▶ _Requirement_:
Repeat the data below with no changes.

▶ _Records for processing_:
These calculated values have been blurred a little, so none is exact

wurtzite AlN, complex of one Hf atom in place of a host Al atom and Ga substituting for Al at nearest-neighbour separation by approximate HSE06 → binding energy when E_F lies at mid-gap 0.2 eV
θ-Al2O3, V_O defect paired with an empty O lattice site at nearest-neighbour distance by approximate HSE06 (remark: v_O–v_O(+4) has rearranged away from the named sites; v_O–v_O(+4) may not be converged) → binding energy for E_F pinned at the valence band's top -0.71 eV
h-BN (P63/mmc), interstitial H next to interstitial H by approximate HSE06 (remark: H_i–H_i(+2) is lower with its parts further apart) → fixed-charge binding energy (q = +2) -0.71 eV
ZrSiO4 (I41/amd), La on the Zr site beside La in place of one Zr atom by approximate HSE06 → fixed-charge binding energy for La_Zr(-1) + La_Zr(-1) → La_Zr–La_Zr(-2) -0.31 eV
wurtzite BeO (P63mc), B on Be's site next to a vacancy of O by approximate HSE06 (remark: B_Be–v_O(-3) can rearrange into a lower defect; B_Be–v_O can rearrange into a lower defect) → fixed-charge binding energy for B_Be(-3) + v_O(0) → B_Be–v_O(-3) 2.5 eV
crystalline InGaZnO4, with Ga and Zn ordered in rows, Zn_Ga-V_O complex by approximate HSE06 → binding energy (positive if they attract) (Fermi level at the conduction band's bottom) -0.07 eV
Si-I, B on Si's site next to interstitial Cr by approximate HSE06 → association energy for B_Si(-1) + Cr_i(+1) + h⁺ → B_Si–Cr_i(+1) 0.67 eV
monoclinic HfO2, F_O-Sr_Hf pair by approximate HSE06 (remark: the host may rearrange around Sr_Hf(0)) → binding energy (positive if they attract) (between neutral defects) 5.38 eV
monoclinic ZrO2 (P21/c), La_Zr substitutional defect and one H atom in an interstitial position side by side by approximate HSE06 → charge-neutral pair binding energy 5.25 eV
wurtzite ZnO, Al on Zn's site next to interstitial H by approximate HSE06 → binding energy at E_F = mid-gap -0.34 eV
diamond-cubic Ge (Fd-3m), complex of the S-on-Ge substitution and one B atom in place of a host Ge atom at nearest-neighbour separation by approximate HSE06 → neutral binding energy 0.98 eV
wurtzite GaN, 1NN complex of the N monovacancy with C substituting for Ga by approximate HSE06 (remark: C_Ga–v_N can rearrange into a lower defect) → neutral-state association energy 1.81 eV
zinc-blende SiGe (F-43m), interstitial O next to a single Si vacancy, an ordered alloy by approximate HSE06 (remark: v_Si–O_i(-1) can rearrange into a lower defect) → binding energy when E_F lies at mid-gap 0.9 eV
Hf0.5Zr0.5O2 in hafnia's polar orthorhombic form, with Hf and Zr in alternate (001) planes, Si substituting for Hf and C at a site normally held by O on neighbouring sites by approximate HSE06 (remark: the host may rearrange around C_O(+4)) → stabilization energy of the pair in C_O(+4) + Si_Hf(0) → C_O–Si_Hf(+4) 2.89 eV
zinc-blende ZnS, Zn monovacancy paired with a single S vacancy at nearest-neighbour distance by approximate HSE06 (remark: the host may rearrange around v_S–v_Zn(+2); the host may rearrange around v_Zn(+1)) → binding energy for E_F pinned at the valence band's top 1.12 eV
beta-Ga2O3 (C2/m), nearest-neighbour configuration of Li substituting for Ga and the Si-on-Ga substitution by approximate HSE06 → stabilization energy of the pair in Li_Ga(-1) + Si_Ga(+1) → Li_Ga–Si_Ga(0) 0.58 eV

▶ _Answer_:
These calculated values have been blurred a little, so none is exact

wurtzite AlN, complex of one Hf atom in place of a host Al atom and Ga substituting for Al at nearest-neighbour separation by approximate HSE06 → binding energy when E_F lies at mid-gap 0.2 eV
θ-Al2O3, V_O defect paired with an empty O lattice site at nearest-neighbour distance by approximate HSE06 (remark: v_O–v_O(+4) has rearranged away from the named sites; v_O–v_O(+4) may not be converged) → binding energy for E_F pinned at the valence band's top -0.71 eV
h-BN (P63/mmc), interstitial H next to interstitial H by approximate HSE06 (remark: H_i–H_i(+2) is lower with its parts further apart) → fixed-charge binding energy (q = +2) -0.71 eV
ZrSiO4 (I41/amd), La on the Zr site beside La in place of one Zr atom by approximate HSE06 → fixed-charge binding energy for La_Zr(-1) + La_Zr(-1) → La_Zr–La_Zr(-2) -0.31 eV
wurtzite BeO (P63mc), B on Be's site next to a vacancy of O by approximate HSE06 (remark: B_Be–v_O(-3) can rearrange into a lower defect; B_Be–v_O can rearrange into a lower defect) → fixed-charge binding energy for B_Be(-3) + v_O(0) → B_Be–v_O(-3) 2.5 eV
crystalline InGaZnO4, with Ga and Zn ordered in rows, Zn_Ga-V_O complex by approximate HSE06 → binding energy (positive if they attract) (Fermi level at the conduction band's bottom) -0.07 eV
Si-I, B on Si's site next to interstitial Cr by approximate HSE06 → association energy for B_Si(-1) + Cr_i(+1) + h⁺ → B_Si–Cr_i(+1) 0.67 eV
monoclinic HfO2, F_O-Sr_Hf pair by approximate HSE06 (remark: the host may rearrange around Sr_Hf(0)) → binding energy (positive if they attract) (between neutral defects) 5.38 eV
monoclinic ZrO2 (P21/c), La_Zr substitutional defect and one H atom in an interstitial position side by side by approximate HSE06 → charge-neutral pair binding energy 5.25 eV
wurtzite ZnO, Al on Zn's site next to interstitial H by approximate HSE06 → binding energy at E_F = mid-gap -0.34 eV
diamond-cubic Ge (Fd-3m), complex of the S-on-Ge substitution and one B atom in place of a host Ge atom at nearest-neighbour separation by approximate HSE06 → neutral binding energy 0.98 eV
wurtzite GaN, 1NN complex of the N monovacancy with C substituting for Ga by approximate HSE06 (remark: C_Ga–v_N can rearrange into a lower defect) → neutral-state association energy 1.81 eV
zinc-blende SiGe (F-43m), interstitial O next to a single Si vacancy, an ordered alloy by approximate HSE06 (remark: v_Si–O_i(-1) can rearrange into a lower defect) → binding energy when E_F lies at mid-gap 0.9 eV
Hf0.5Zr0.5O2 in hafnia's polar orthorhombic form, with Hf and Zr in alternate (001) planes, Si substituting for Hf and C at a site normally held by O on neighbouring sites by approximate HSE06 (remark: the host may rearrange around C_O(+4)) → stabilization energy of the pair in C_O(+4) + Si_Hf(0) → C_O–Si_Hf(+4) 2.89 eV
zinc-blende ZnS, Zn monovacancy paired with a single S vacancy at nearest-neighbour distance by approximate HSE06 (remark: the host may rearrange around v_S–v_Zn(+2); the host may rearrange around v_Zn(+1)) → binding energy for E_F pinned at the valence band's top 1.12 eV
beta-Ga2O3 (C2/m), nearest-neighbour configuration of Li substituting for Ga and the Si-on-Ga substitution by approximate HSE06 → stabilization energy of the pair in Li_Ga(-1) + Si_Ga(+1) → Li_Ga–Si_Ga(0) 0.58 eV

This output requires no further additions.